• [PROMPT] Of the lines below, write out exactly those from the line with "HSEsol+SOC run on" through the line with "optPBE-vdW run on", both included, and skip the rest.

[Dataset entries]
First-principles data

HSE03 run on Pd2AuAg2In2 (C2/m), (100) surface, 9.1 Å film (remark: doubtful: the cells may differ in a second way, such as a distortion that only some of them made, so their differences needn't come from the stated change) finished: work function = 4.04 eV
r2SCAN+SOC run on Hf3TaRh2 (P4/mmm), (110) surface, 6.9 Å film finished: work function = 4.16 eV
HSEsol run on monoclinic HfTaS3Se (Pm), 2D form, 2 layers (remark: doubtful) finished: work function = 5.24 eV
DFT-PBEsol run on trigonal MnCo (P-3m1), (10-10) surface, 6.3 Å film (remark: doubtful) finished: work function = 4.79 eV
DFT-HSE06 run on FeAu4, (101) film, about 8 Å thick ({551} on the underlying cubic axes) finished: work function = 4.87 eV
DFT-PBEsol run on V4Ru3Co (P4/mmm), (110) surface, 10.5 Å film finished: work function = 4.68 eV
MVS run on trigonal Ba2MgSn6 (P-3m1), (10-10) surface, 6.0 Å film finished: work function = 3.23 eV
DFT-r2SCAN run on hexagonal BaGeAs (P-6m2), (11-20) surface, 13.7 Å film finished: work function = 3.32 eV
DFT-PBEsol run on monoclinic Ca2Pd2Au3 (C2/m), (001) surface, 12.8 Å film finished: work function = 4.50 eV
DFT-PBEsol run on orthorhombic Ta2SnSe4 (Imm2), (100) surface, 5.1 Å film finished: work function = 4.56 eV
DFT-r2SCAN run on trigonal Ag2AuIn (P3m1), (11-20) surface, 4.5 Å film finished: work function = 4.45 eV
DFT-HSE06 run on trigonal Sr6Rh2Ag (P-31m), (11-20) surface, 14.7 Å film finished: work function = 2.41 eV
DFT-r2SCAN run on monoclinic Sc5Co2 (C2/c), (001) surface, 6.3 Å film finished: work function = 3.30 eV
DFT-HSE06 run on tetragonal Pt4Cu (I4/m), (101) surface, 9.8 Å film finished: work function = 5.10 eV
AM05 run on tetragonal NiAuIn4 (P4/mmm), (101) surface, 3.7 Å film finished: work function = 3.79 eV
DFT-PBEsol run on Ta2W, (001) film, about 10 Å thick, with Ti for the outermost Ta finished: work function = 3.32 eV
HSEsol run on rhombohedral Ta7Cr6 (R-3m), (10-11) surface, 12.6 Å film finished: work function = 4.16 eV
optB88-vdW run on ScHfZnIn (P4mm), (110) surface, 6.7 Å film finished: work function = 3.53 eV
DFT (LDA) run on tetragonal SrAu2ZnSn (I-4m2), (100) surface, 11.0 Å film finished: work function = 4.09 eV
rev-vdW-DF2 run on tetragonal RuCuAl4 (P4/nbm), (101) surface, 11.7 Å film finished: work function = 4.80 eV
DFT-PBEsol run on monoclinic NiPS (P2_1/c), (010) surface, 5.5 Å film finished: work function = 5.26 eV
HSEsol+SOC run on tetragonal BaRuP (P4/nmm), (100) surface, 8.1 Å film finished: work function = 3.06 eV
DFT-PBEsol run on tetragonal Y3PSb2 (I4/mmm), (001) surface, 8.9 Å film finished: work function = 4.30 eV
optPBE-vdW run on SrPd2Al (R-3m), (11-20) surface, 8.7 Å film finished: work function = 3.80 eV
r²SCAN+U and HSE06 predicts that Ni(VO)2(PO4)2 [P21/c] has a frequency of the most intense IR-active phonon of 792 1/cm, a maximum IR mode intensity of 3594 km/mol, a total infrared intensity of 16857 km/mol and an ω$_{LO}$,max of 1212 1/cm.
r²SCAN+U gives Mn$_4$CoO$_8$ [C2/m] (remark: may be too low, without LO-TO splitting) a highest lattice vibrational frequency of 658 1/cm.
DFT (r2SCAN) gives Ca$_6$N$_2$Se$_3$ [R$\bar{3}$c] an average on-site force constant of Ca of 101 N/m, an average on-site force constant of N of 140 N/m and an average on-site force constant of Se of 72 N/m.
r²SCAN and r²SCAN+rVV10 predicts that Sr3Al2As4 [C2/c] has a high-frequency dielectric constant of 8.02, an ε$_0$ − ε$_∞$ of 7.09, a refractive index n of 2.83, a birefringence magnitude of 0.142, a sub-bandgap reflectance of 0.228 and an optical polarizability of 40.1 Å³ per formula unit.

r²SCAN predicts that Zn2Al2Se5 (P21) has a calculated density of 4.45 g/cc, an energy above the convex hull of competing phases of 11 meV atom⁻¹ and an E<sub>coh</sub> per atom of 3.48 eV atom⁻¹.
First-principles data

Within r2SCAN with HSE06 band edges, a Sb atom occupying a Si lattice site (SbSi) in B20 ruthenium monosilicide (under the most favorable growth conditions for the defect) (remark: further charges may be stable) is found to have a defect formation enthalpy with the Fermi energy at midgap of 1.50 eV.
Within r2SCAN with HSE06 band edges, a native O interstitial (O_i) in magnesite (magnesium carbonate) in R-3c, rhombohedral (under the most favorable growth conditions for the defect) (remark: further charges may be stable) is found to have a defect formation enthalpy with the Fermi energy at midgap of 4.18 eV.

PET-MAD-S 1.6 (machine-learned potential) gives Sn2H2Cl4 (space group P21/c, no. 14) (remark: doubtful: it includes the strain energy of another functional's geometry) an E_f of -0.62 eV atom⁻¹.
Computed values

TiN(100)-supported Pd_2 cluster (bare support), most stable configuration found, no reaction with the surface; DFT (PBEsol) (remark: the same calculation in r2SCAN+rVV10 missed its lab check); average adatom–adatom binding energy per atom of the cluster, isolated-adatom reference (positive = attractive) 0.36 eV; ΔE for detaching one adatom to infinite separation on the surface 0.71 eV; excess energy per atom relative to the bulk metal 1.27 eV; E_bind per atom, free-atom reference (positive = stable) 3.17 eV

Calculated properties

1. wurtzite zinc telluride, (10-10) surface plane, 11.3 Å thick film: WC ionisation energy 5.27 eV [expt.: ZnTe (phase not stated): ionisation energy 5.76 eV (photothreshold)]
2. MgZn2O3 (P21), neutral Zn vacancy (site 2 of 2), 24-atom cell: DFT-PBE average outward displacement of the defect's nearest neighbors 0.180 Å, largest atomic shift in the host crystal 0.211 Å
3. PtTe (R-3m, no. 166), (10-11) surface plane, 6.8 Å thick film: DFT-PBEsol average distance from each atom to its closest neighbor 2.588 Å, slab thickness between the outermost nuclei 4.903 Å, minimum interatomic distance 2.549 Å
4. SnGe (R-3m), (11-20) surface, 8.5 Å film, hydrogen-capped: DFT (LDA) ionisation energy 4.59 eV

• [SOLVED PROBLEM]
HSEsol+SOC run on tetragonal BaRuP (P4/nmm), (100) surface, 8.1 Å film finished: work function = 3.06 eV
DFT-PBEsol run on tetragonal Y3PSb2 (I4/mmm), (001) surface, 8.9 Å film finished: work function = 4.30 eV
optPBE-vdW run on SrPd2Al (R-3m), (11-20) surface, 8.7 Å film finished: work function = 3.80 eV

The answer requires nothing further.